• _How to complete this task_: Scan the records beneath this line for the line holding "- bare Si(100), with" and the line holding "- electron-impact dissociative", then transcribe exactly those two and all lines between.

Saved data entries
.....

- gas-phase reaction Zn(acac)2(PMe3) → Zn(acac)2 + PMe3, acac: acetylacetonato: a collision-limit estimate on ωB97M-V//PBE0-D3(BJ) (remark: not checked against measurements; at the collision or kT/h limit) log10 of an upper bound on the high-pressure rate constant in s⁻¹ at 300 °C 13.1
- the reaction CH3C(O)CHCHCHCH* → CH3C(O)CHCCHCH* + H* on Ir(111): harmonic transition-state theory on optB88-vdW//rev-vdW-DF2 (remark: the same calculation in rev-vdW-DF2 missed its lab check on barriers) log10(k1/s⁻¹), forward step, T = 200 °C 8.8, log10(k1/s⁻¹), forward step, T = 300 °C 9.7, log10(k1/s⁻¹), forward step, T = 400 °C 10.3, base-10 logarithm of the per-site reverse rate constant in s⁻¹ at 300 °C and unit coverages 6.4
- bare Si(100), with buckled dimers (p(2×2)), Ru atom (bonded to 9 C, and to Si of the surface) of intact adsorbed RuCp2, coverage 0.85 per nm²: PBEsol ΔSCF on r2SCAN+rVV10 geometries (remark: its lab check passed, but had no case like this; partly dissociated, with a bond stretched by over 18%; its calibration, in a metal, may not carry over; less sure for a transition metal in a compound) Ru 3d5/2 BE (vs. E_vac of the adsorbate-free surface, one-point calibration to experiment) 285.62 eV
- electron-impact dissociative attachment of BaH2 gas forming BaH and H⁻: r2SCAN-D4//ωB97X-D3(BJ) (remark: not checked against measurements) thermochemical onset at 0 K 1.73 eV
- gas-phase dissociation InMe3(thf)⁻ (in loosely held pieces) → InMe3⁻ + THF, thf: tetrahydrofuran: ωB97M-V//ωB97X-D3(BJ) (remark: not checked against measurements; the ion is at best metastable; a dipole-bound anion wouldn't show in this basis) D(0 K) 0.28 eV
- Na–Sb pair (neutral atoms, isolated), lowest electronic state found, relative to the separate atoms: scalar-relativistic CCSD(T) (remark: not checked against measurements) E_int at R = 0.5 Å 1082.8 eV, E_int at R = 0.6 Å 622.5 eV, E_int at R = 0.7 Å 385.2 eV, E_int at R = 0.8 Å 248.1 eV, E_int at R = 0.9 Å 156.2 eV, E_int at R = 1 Å 98.18 eV
- the gas-phase reaction Ge2H6 + H2O → GeH3(OH) + GeH4: r2SCAN-D4//PBE0-D3(BJ) (remark: not checked against measurements; the barrier from the reactants' complex may be much higher) one-step enthalpic barrier at 298 K, measured from the isolated reactants 177.0 kJ/mol
- gas-phase reaction Ir(acnac)3 → Ir(acnac)2 + acnac, acnac: 4-methylamino-3-penten-2-onato: a collision-limit estimate on PBE0-D3(BJ) (remark: not checked against measurements) log10 of an upper bound on the high-pressure rate constant in s⁻¹ at 200 °C -11.6, log10 of an upper bound on the high-pressure rate constant in s⁻¹ at 300 °C -5.8, log10 of an upper bound on the high-pressure rate constant in s⁻¹ at 400 °C -1.7
- Be and Ge co-doped wurtzite AlN (16.7% and 16.7% of cation sites, respectively), stress-free, one quasi-random Al32Be8Ge8N48 cell: r2SCAN (remark: the same calculation in r2SCAN+rVV10 missed its lab check) high-frequency relative permittivity ε∞ perpendicular to c 4.47, electronic contribution-only relative permittivity ε∞,33, 3 ∥ c 4.66
- monoclinic HfO2 (P21/c), Al on Hf's site, charge +1, no free-carrier scattering, 1e20 defects/cm³, 300 K, relaxation-time approximation: r2SCAN + T-matrix and Boltzmann transport (remark: this method missed its lab check on dopants that give free carriers; the defect's scattering is probably a little low; the host's anharmonic force constants fit less well than usual) ν at 50% cumulative κL 2.3 THz, MFP at the 50% point of the phonon thermal conductivity accumulation function 22 nm
- individual Cu ad-atom on Cu(100) whose topmost layer has one in four atoms replaced by Co: transition-state theory on RPBE with PBEsol's prefactor (remark: not checked against measurements; the added element's arrangement is assumed) single-path hopping rate in the most favourable direction at 25 °C 640 s⁻¹, single-path hopping rate in the most favourable direction at 100 °C 58000 s⁻¹, single-path hopping rate in the most favourable direction at 250 °C 1e+07 s⁻¹, single-path hopping rate in the most favourable direction at 400 °C 1.8e+08 s⁻¹
- bixbyite-In2O3(001)/a-Al2O3 heterostructure, In atom (bonded to 5 O at 2.06 to 2.38 Å; 2.5 Å from the defect's centre; 0.9 Å into the bixbyite In2O3 from the interface) at an O vacancy (charge +2; 1.2 Å into the amorphous Al2O3 from the interface) in a stack: HSE06 (remark: one small model of the interface) q_IAO(In) in the ground state 1.28 e
- gas-phase reaction [InH2F]2 → 2 InH2F: ωB97M-V//PBE0-D3(BJ) (remark: not checked against measurements) heat of dissociation at 298 K 193.6 kJ/mol, Gibbs free energy change of the reaction at 298 K and 1 bar 143 kJ/mol, Gibbs free energy change of the reaction at 500 K and 1 bar 108 kJ/mol, Gibbs free energy change of the reaction at 700 K and 1 bar 75 kJ/mol
- GaN, O in an interstitial position (O_i), in its lowest form at each charge: r2SCAN (remark: not checked against measurements) lowest principal value of the force dipole tensor at defect charge q = -2, Fermi level at the top of the valence band (positive when it dilates the crystal) 10.5 eV, second-largest principal value of the elastic dipole tensor Pij at q = -2 with the Fermi level at the valence band edge (positive sign for expansion) 10.5 eV, most positive principal value of the elastic dipole tensor for charge state -2, Fermi level pinned at the VBM (positive for an expansive defect) 18.0 eV
- reaction between adsorbed IrCl3 and one hydrogen adatom yielding surface-bound IrCl2 and HCl on the Si-terminated (011) face of IrSi (axes chosen so that b < a < c): rev-vdW-DF2 (remark: this method puts whole depositions too far uphill; a bond is so stretched that an adsorbate may be little more than its pieces) reaction energy relative to isolated adsorbed species, without coadsorbate interactions 0.42 eV
- clean (0001) surface of cobalt, full inhibitor layer of acetylacetone (enol) (bound by Hacac → C5H7O2* + ½ H2), 1.47 nm² cell, 2.7 molecules per nm²: RPBE//r2SCAN+rVV10 (remark: r2SCAN+rVV10 missed its lab check on layers' densities and losses) mean ΔEr per molecule 1.14 eV, reaction energy for reinstating the most weakly bound molecule in the layer 1.79 eV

First-principles data

Formula  Space group  Functional  Result
AlSbO4  Pnc2  a calculation of effective masses (r²SCAN on HSE06's structure, without spin-orbit coupling)  hole effective mass in the lightest direction 1.51 m_0; hole effective mass in the heaviest direction 7.36 m_0; splitting between the top two valence bands at the VBM 0.39 eV; minimum CB to CB+1 separation ΔE_min around the CBM 3.23 eV; minimum energy spacing between the highest and second-highest valence bands near the band edge 0.10 eV
nordenskiöldine (CaSnB2O6)  -  a calculation of effective masses (r²SCAN on HSE06's structure, without spin-orbit coupling)  hole effective mass in the lightest direction 2.49 m_0; hole effective mass in the heaviest direction 9.55 m_0; splitting between the top two valence bands at the VBM 0.32 eV; smallest r²SCAN direct gap between the first and second conduction bands near the band edge 2.68 eV; minimum energy spacing between the highest and second-highest valence bands near the band edge 0.02 eV
CuSi2I3  P-3m1  a calculation of effective masses (r²SCAN on HSE06+D3's structure, without spin-orbit coupling)  hole effective mass in the lightest direction 1.33 m_0; hole effective mass in the heaviest direction 3.21 m_0; splitting between the top two valence bands at the VBM 0.00 eV; minimum CB to CB+1 separation ΔE_min around the CBM 0.02 eV; minimum energy spacing between the highest and second-highest valence bands near the band edge 0.00 eV
LiCuO  I4/mmm  a calculation of effective masses (r²SCAN on HSE06's structure, without spin-orbit coupling)  hole effective mass in the lightest direction 3.73 m_0; hole effective mass in the heaviest direction 4.12 m_0; splitting between the top two valence bands at the VBM 0.56 eV; minimum CB to CB+1 separation ΔE_min around the CBM 1.14 eV; minimum energy spacing between the highest and second-highest valence bands near the band edge 0.46 eV
InAsO4  I-4  a calculation of effective masses (r²SCAN on HSE06's structure, without spin-orbit coupling)  hole effective mass in the lightest direction 8.40 m_0; hole effective mass in the heaviest direction 18.03 m_0; splitting between the top two valence bands at the VBM 0.26 eV; smallest r²SCAN direct gap between the first and second conduction bands near the band edge 4.95 eV; minimum energy spacing between the highest and second-highest valence bands near the band edge 0.00 eV
CdAs2O6  P-31m  a calculation of effective masses (r²SCAN on HSE06's structure, without spin-orbit coupling)  hole effective mass in the lightest direction 2.16 m_0; hole effective mass in the heaviest direction 2.24 m_0; splitting between the top two valence bands at the VBM 0.28 eV; smallest r²SCAN direct gap between the first and second conduction bands near the band edge 3.04 eV; minimum energy spacing between the highest and second-highest valence bands near the band edge 0.00 eV
Hg3Se2Br2  Pmc21  a calculation of effective masses (r²SCAN on HSE06+D3's structure, without spin-orbit coupling)  hole effective mass in the lightest direction 0.19 m_0; hole effective mass in the heaviest direction 31.3 m_0; splitting between the top two valence bands at the VBM 0.18 eV; minimum CB to CB+1 separation ΔE_min around the CBM 1.26 eV; minimum energy spacing between the highest and second-highest valence bands near the band edge 0.10 eV
Ba2MgTeO6  Fm-3m  a calculation of effective masses (r²SCAN on HSE06's structure, without spin-orbit coupling)  hole effective mass in the lightest direction 2.13 m_0; hole effective mass in the heaviest direction 2.13 m_0; splitting between the top two valence bands at the VBM 0.00 eV; minimum CB to CB+1 separation ΔE_min around the CBM 2.61 eV; minimum energy spacing between the highest and second-highest valence bands near the band edge 0.00 eV; splitting between the spin-up and spin-down conduction band minima 0.00 eV
BeCd2O3  Cmc21  a calculation of effective masses (r²SCAN on HSE06's structure, without spin-orbit coupling)  hole effective mass in the lightest direction 0.76 m_0; hole effective mass in the heaviest direction 7.25 m_0; splitting between the top two valence bands at the VBM 0.02 eV; minimum CB to CB+1 separation ΔE_min around the CBM 3.92 eV; minimum energy spacing between the highest and second-highest valence bands near the band edge 0.00 eV
PbSr2O4  I4/mmm  a calculation of effective masses (r²SCAN on HSE06's structure, without spin-orbit coupling)  hole effective mass in the lightest direction 0.66 m_0; hole effective mass in the heaviest direction 21.75 m_0; splitting between the top two valence bands at the VBM 0.12 eV; smallest r²SCAN direct gap between the first and second conduction bands near the band edge 2.71 eV; minimum energy spacing between the highest and second-highest valence bands near the band edge 0.04 eV
TlK3F4  Pm-3m  a calculation of effective masses (r²SCAN on HSE06's structure, without spin-orbit coupling)  hole effective mass in the lightest direction 0.63 m_0; hole effective mass in the heaviest direction 0.63 m_0; splitting between the top two valence bands at the VBM 2.70 eV; minimum CB to CB+1 separation ΔE_min around the CBM 1.08 eV; minimum energy spacing between the highest and second-highest valence bands near the band edge 2.59 eV; larger of mean me* and mean mh* at the r²SCAN level 0.75 m_0
LaHfSbO6  P312  a calculation of effective masses (r²SCAN on HSE06's structure, without spin-orbit coupling)  hole effective mass in the lightest direction 5.20 m_0; hole effective mass in the heaviest direction 10.54 m_0; splitting between the top two valence bands at the VBM 0.25 eV; minimum CB to CB+1 separation ΔE_min around the CBM 1.51 eV; minimum energy spacing between the highest and second-highest valence bands near the band edge 0.04 eV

.....

• _Solution below_:
- bare Si(100), with buckled dimers (p(2×2)), Ru atom (bonded to 9 C, and to Si of the surface) of intact adsorbed RuCp2, coverage 0.85 per nm²: PBEsol ΔSCF on r2SCAN+rVV10 geometries (remark: its lab check passed, but had no case like this; partly dissociated, with a bond stretched by over 18%; its calibration, in a metal, may not carry over; less sure for a transition metal in a compound) Ru 3d5/2 BE (vs. E_vac of the adsorbate-free surface, one-point calibration to experiment) 285.62 eV
- electron-impact dissociative attachment of BaH2 gas forming BaH and H⁻: r2SCAN-D4//ωB97X-D3(BJ) (remark: not checked against measurements) thermochemical onset at 0 K 1.73 eV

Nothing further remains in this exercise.